## Work instructions
Return the data below exactly, but only from the line containing "When SSe [Fddd, #70]" through the line containing "When Br$_8$OPa$_2$ [Immm, #71]", with both of those lines included.
[[ Data provided, beginning ]]
Simulation summary

When Be$_2$Cl$_8$RbY [R-3, #148] is calculated with r²SCAN+rVV10 shifted to the HSE06 gap, the refractive index at 589 nm (across c) is 1.75 and the refractive index at 589 nm (along c) is 1.76.
When C$_{10}$H$_{12}$MnO$_4$P [P-1, #2] is calculated with r²SCAN+rVV10 shifted to the HSE06 gap, the refractive index at 589 nm (at 64° from b) is 1.84, the refractive index at 589 nm (at 35° from b) is 1.86 and the refractive index at 589 nm (at 24° from a) is 1.89.
We ran r²SCAN shifted to the HSE06 gap on CsCuRuF6 [C2/c] and found that its refractive index at 589 nm (nearly perpendicular to the ab plane) is 1.83, its refractive index at 589 nm (at 7° from a) is 2.34 and its refractive index at 589 nm (along b) is 2.39.
We ran r²SCAN+rVV10 shifted to the HSE06 gap on BiCa$_4$I$_2$Sb [P2/m, #10] and found that its refractive index at 589 nm (perpendicular to the bc plane) is 2.87, its refractive index at 589 nm (along b) is 3.21 and its refractive index at 589 nm (along c) is 3.26.
When Ca$_3$O$_{25}$V$_{10}$ [P1, #1] is calculated with r²SCAN+U shifted to the HSE06 gap, the refractive index at 589 nm (nearly perpendicular to the ac plane) is 2.05, the refractive index at 589 nm (at 19° from c) is 2.44 and the refractive index at 589 nm (at 17° from a) is 3.66.
When CdCl$_6$FeLi$_2$ [P1, #1] is calculated with r²SCAN+U shifted to the HSE06 gap, the refractive index at 589 nm (perpendicular to the ac plane) is 1.86, the refractive index at 589 nm (at 47° from c) is 1.86 and the refractive index at 589 nm (at 20° from a) is 1.87.
We ran r²SCAN+U shifted to the HSE06 gap on B$_4$CaMo$_3$O$_{12}$ [C2, #5] and found that its refractive index at 589 nm (at 54° from a) is 1.81, its refractive index at 589 nm (along b) is 1.97 and its refractive index at 589 nm (at 33° from c) is 1.99.
We ran r²SCAN shifted to the HSE06 gap on Mn$_3$Pr$_2$S$_{12}$Sb$_4$ [P-1, #2] and found that its refractive index at 589 nm (at 19° from c) is 3.27, its refractive index at 589 nm (at 50° from b) is 3.46 and its refractive index at 589 nm (at 41° from a) is 3.71.
When C17H12F12N12 [I-4] is calculated with r²SCAN+rVV10 shifted to the HSE06 gap, the refractive index at 589 nm (across c) is 1.65 and the refractive index at 589 nm (along c) is 1.57.
We ran r²SCAN shifted to the HSE06 gap on Rb2CaThO4 [P2/m] and found that its refractive index at 589 nm (at 36° from c) is 1.79, its refractive index at 589 nm (along b) is 1.85 and its refractive index at 589 nm (at 18° from a) is 1.86.
We ran r²SCAN shifted to the HSE06 gap on LiS$_2$Sc [R-3m, #166] and found that its refractive index at 589 nm (across c) is 2.64 and its refractive index at 589 nm (along c) is 2.45.
When C$_{17}$H$_{13}$ClN$_4$O [P-1, #2] is calculated with r²SCAN+rVV10 shifted to the HSE06 gap, the refractive index at 589 nm (at 48° from b) is 1.54, the refractive index at 589 nm (at 39° from c) is 2.07 and the refractive index at 589 nm (at 42° from b) is 2.65.
When C$_2$LiO$_6$Rh [R-3, #148] is calculated with r²SCAN shifted to the HSE06 gap, the refractive index at 589 nm (across c) is 2.19 and the refractive index at 589 nm (along c) is 1.80.
We ran r²SCAN shifted to the HSE06 gap on Tl2PbPuF8 [Pmmm] and found that its refractive index at 589 nm (along a) is 1.81, its refractive index at 589 nm (along b) is 1.81 and its refractive index at 589 nm (along c) is 1.82.
When NpO$_6$TiTl [P312, #149] is calculated with r²SCAN shifted to the HSE06 gap, the refractive index at 589 nm (across c) is 2.50 and the refractive index at 589 nm (along c) is 2.27.
When SSe [Fddd, #70] is calculated with r²SCAN+rVV10 shifted to the HSE06 gap, the refractive index at 589 nm (along a) is 2.60, the refractive index at 589 nm (along b) is 2.17 and the refractive index at 589 nm (along c) is 2.25.
We ran r²SCAN shifted to the HSE06 gap on CaGa$_4$O$_8$Sr [Imm2, #44] and found that its refractive index at 589 nm (along a) is 1.75, its refractive index at 589 nm (along b) is 1.80 and its refractive index at 589 nm (along c) is 1.79.
When SeTe (phase not stated) is measured, the refractive index is 2.8 (film, at 550 nm). When SeTe [P2$_1$2$_1$2$_1$, #19] is calculated with r²SCAN+rVV10 shifted to the HSE06 gap, the refractive index at 589 nm (along a) is 5.07, the refractive index at 589 nm (along b) is 3.18 and the refractive index at 589 nm (along c) is 3.67.
We ran r²SCAN shifted to the HSE06 gap on Eu$_5$O$_{12}$Ru$_2$ [C2/m, #12] and found that its refractive index at 589 nm (at 41° from c) is 2.70, its refractive index at 589 nm (at 41° from b) is 3.11 and its refractive index at 589 nm (nearly perpendicular to the bc plane) is 3.21.
We ran r²SCAN shifted to the HSE06 gap on Cu$_4$FeGe$_2$S$_7$ [C2, #5] and found that its refractive index at 589 nm (at 33° from a) is 3.70, its refractive index at 589 nm (at 20° from b) is 3.92 and its refractive index at 589 nm (at 46° from c) is 4.01.
We ran r²SCAN shifted to the HSE06 gap + SOC on BiO$_6$Sr$_2$Ta [P4mm, #99] and found that its refractive index at 589 nm (across c) is 2.19 and its refractive index at 589 nm (along c) is 2.83.
When Rb2AgSb [Cmcm] is calculated with r²SCAN+rVV10 shifted to the HSE06 gap, the refractive index at 589 nm (along a) is 2.77, the refractive index at 589 nm (along b) is 3.54 and the refractive index at 589 nm (along c) is 3.36.
We ran r²SCAN+U shifted to the HSE06 gap on Li3Tl2NiO6 [C2/m] and found that its refractive index at 589 nm (at 42° from c) is 2.29, its refractive index at 589 nm (along b) is 2.43 and its refractive index at 589 nm (at 25° from a) is 2.53.
When Br$_8$OPa$_2$ [Immm, #71] is calculated with r²SCAN+rVV10 shifted to the HSE06 gap, the refractive index at 589 nm (along a) is 1.94, the refractive index at 589 nm (along b) is 2.11 and the refractive index at 589 nm (along c) is 1.97.
We ran r²SCAN+rVV10 shifted to the HSE06 gap on Rb2KAs2Cl9 [P321, #150] and found that its refractive index at 589 nm (across c) is 2.15 and its refractive index at 589 nm (along c) is 2.16.
We ran r²SCAN shifted to the HSE06 gap on Ba5ZrN4F2 [Amm2] and found that its refractive index at 589 nm (along a) is 2.59, its refractive index at 589 nm (along b) is 2.66 and its refractive index at 589 nm (along c) is 2.44.
We ran r²SCAN shifted to the HSE06 gap on YAmV2O8 [I-4m2] and found that its refractive index at 589 nm (across c) is 2.02 and its refractive index at 589 nm (along c) is 2.18.
We ran r²SCAN+rVV10 shifted to the HSE06 gap on CuAsBrCl6 [P1] and found that its refractive index at 589 nm (at 34° from b) is 2.00, its refractive index at 589 nm (at 35° from a) is 2.09 and its refractive index at 589 nm (at 22° from c) is 2.57.
When C$_6$H$_4$N$_4$S [Pbcn, #60] is calculated with r²SCAN+rVV10 shifted to the HSE06 gap, the refractive index at 589 nm (along a) is 1.67, the refractive index at 589 nm (along b) is 2.42 and the refractive index at 589 nm (along c) is 1.98.
We ran r²SCAN+rVV10 shifted to the HSE06 gap on GaInS$_3$TeZn [P1, #1] and found that its refractive index at 589 nm (at 38° from a) is 2.67, its refractive index at 589 nm (at 35° from c) is 2.69 and its refractive index at 589 nm (at 35° from b) is 2.73.
When In$_4$MnS$_8$Zn [Cm, #8] is calculated with r²SCAN+rVV10 shifted to the HSE06 gap, the refractive index at 589 nm (along b) is 2.52, the refractive index at 589 nm (perpendicular to the ab plane) is 2.55 and the refractive index at 589 nm (along a) is 2.67.
We ran r²SCAN+rVV10 shifted to the HSE06 gap on C$_8$H$_{10}$O$_5$ [P2$_1$, #4] and found that its refractive index at 589 nm (along b) is 1.60, its refractive index at 589 nm (at 38° from a) is 1.69 and its refractive index at 589 nm (at 15° from c) is 1.76.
[[ Data provided, end ]]
## Written response
When SSe [Fddd, #70] is calculated with r²SCAN+rVV10 shifted to the HSE06 gap, the refractive index at 589 nm (along a) is 2.60, the refractive index at 589 nm (along b) is 2.17 and the refractive index at 589 nm (along c) is 2.25.
We ran r²SCAN shifted to the HSE06 gap on CaGa$_4$O$_8$Sr [Imm2, #44] and found that its refractive index at 589 nm (along a) is 1.75, its refractive index at 589 nm (along b) is 1.80 and its refractive index at 589 nm (along c) is 1.79.
When SeTe (phase not stated) is measured, the refractive index is 2.8 (film, at 550 nm). When SeTe [P2$_1$2$_1$2$_1$, #19] is calculated with r²SCAN+rVV10 shifted to the HSE06 gap, the refractive index at 589 nm (along a) is 5.07, the refractive index at 589 nm (along b) is 3.18 and the refractive index at 589 nm (along c) is 3.67.
We ran r²SCAN shifted to the HSE06 gap on Eu$_5$O$_{12}$Ru$_2$ [C2/m, #12] and found that its refractive index at 589 nm (at 41° from c) is 2.70, its refractive index at 589 nm (at 41° from b) is 3.11 and its refractive index at 589 nm (nearly perpendicular to the bc plane) is 3.21.
We ran r²SCAN shifted to the HSE06 gap on Cu$_4$FeGe$_2$S$_7$ [C2, #5] and found that its refractive index at 589 nm (at 33° from a) is 3.70, its refractive index at 589 nm (at 20° from b) is 3.92 and its refractive index at 589 nm (at 46° from c) is 4.01.
We ran r²SCAN shifted to the HSE06 gap + SOC on BiO$_6$Sr$_2$Ta [P4mm, #99] and found that its refractive index at 589 nm (across c) is 2.19 and its refractive index at 589 nm (along c) is 2.83.
When Rb2AgSb [Cmcm] is calculated with r²SCAN+rVV10 shifted to the HSE06 gap, the refractive index at 589 nm (along a) is 2.77, the refractive index at 589 nm (along b) is 3.54 and the refractive index at 589 nm (along c) is 3.36.
We ran r²SCAN+U shifted to the HSE06 gap on Li3Tl2NiO6 [C2/m] and found that its refractive index at 589 nm (at 42° from c) is 2.29, its refractive index at 589 nm (along b) is 2.43 and its refractive index at 589 nm (at 25° from a) is 2.53.
When Br$_8$OPa$_2$ [Immm, #71] is calculated with r²SCAN+rVV10 shifted to the HSE06 gap, the refractive index at 589 nm (along a) is 1.94, the refractive index at 589 nm (along b) is 2.11 and the refractive index at 589 nm (along c) is 1.97.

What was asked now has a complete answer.